# REQUIRED WORK
For the entries below, report every line that includes the word "electrons".

# SOURCE MATERIAL
==========

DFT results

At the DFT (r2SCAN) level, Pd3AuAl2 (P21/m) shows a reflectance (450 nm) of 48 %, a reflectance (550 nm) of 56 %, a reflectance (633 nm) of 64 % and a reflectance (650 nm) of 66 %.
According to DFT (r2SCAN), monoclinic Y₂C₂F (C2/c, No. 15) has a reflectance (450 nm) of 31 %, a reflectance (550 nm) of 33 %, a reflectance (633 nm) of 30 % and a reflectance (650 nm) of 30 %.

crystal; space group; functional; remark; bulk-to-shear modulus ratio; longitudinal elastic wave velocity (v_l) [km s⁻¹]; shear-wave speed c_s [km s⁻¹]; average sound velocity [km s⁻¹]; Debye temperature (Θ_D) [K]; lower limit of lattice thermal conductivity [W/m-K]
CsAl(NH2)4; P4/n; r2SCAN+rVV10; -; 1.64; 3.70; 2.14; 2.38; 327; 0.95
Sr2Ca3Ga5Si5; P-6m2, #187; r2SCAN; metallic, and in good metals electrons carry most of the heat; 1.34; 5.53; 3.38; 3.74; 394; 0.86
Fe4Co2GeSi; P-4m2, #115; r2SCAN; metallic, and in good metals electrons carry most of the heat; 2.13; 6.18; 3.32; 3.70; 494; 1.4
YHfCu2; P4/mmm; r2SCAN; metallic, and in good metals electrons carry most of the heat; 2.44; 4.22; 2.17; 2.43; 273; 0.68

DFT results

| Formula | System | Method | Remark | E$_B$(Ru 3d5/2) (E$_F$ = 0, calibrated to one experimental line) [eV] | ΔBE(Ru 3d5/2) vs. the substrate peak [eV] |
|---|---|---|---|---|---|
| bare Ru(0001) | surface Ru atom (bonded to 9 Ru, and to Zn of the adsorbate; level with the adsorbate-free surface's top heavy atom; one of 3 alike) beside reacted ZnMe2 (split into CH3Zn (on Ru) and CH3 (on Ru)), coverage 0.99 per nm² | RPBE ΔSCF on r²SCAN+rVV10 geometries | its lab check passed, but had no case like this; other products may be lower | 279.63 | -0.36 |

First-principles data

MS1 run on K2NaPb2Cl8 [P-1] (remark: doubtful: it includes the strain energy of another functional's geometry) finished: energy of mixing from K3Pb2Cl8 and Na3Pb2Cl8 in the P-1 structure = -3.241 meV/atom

==========

# WRITTEN ANSWER
Sr2Ca3Ga5Si5; P-6m2, #187; r2SCAN; metallic, and in good metals electrons carry most of the heat; 1.34; 5.53; 3.38; 3.74; 394; 0.86
Fe4Co2GeSi; P-4m2, #115; r2SCAN; metallic, and in good metals electrons carry most of the heat; 2.13; 6.18; 3.32; 3.70; 494; 1.4
YHfCu2; P4/mmm; r2SCAN; metallic, and in good metals electrons carry most of the heat; 2.44; 4.22; 2.17; 2.43; 273; 0.68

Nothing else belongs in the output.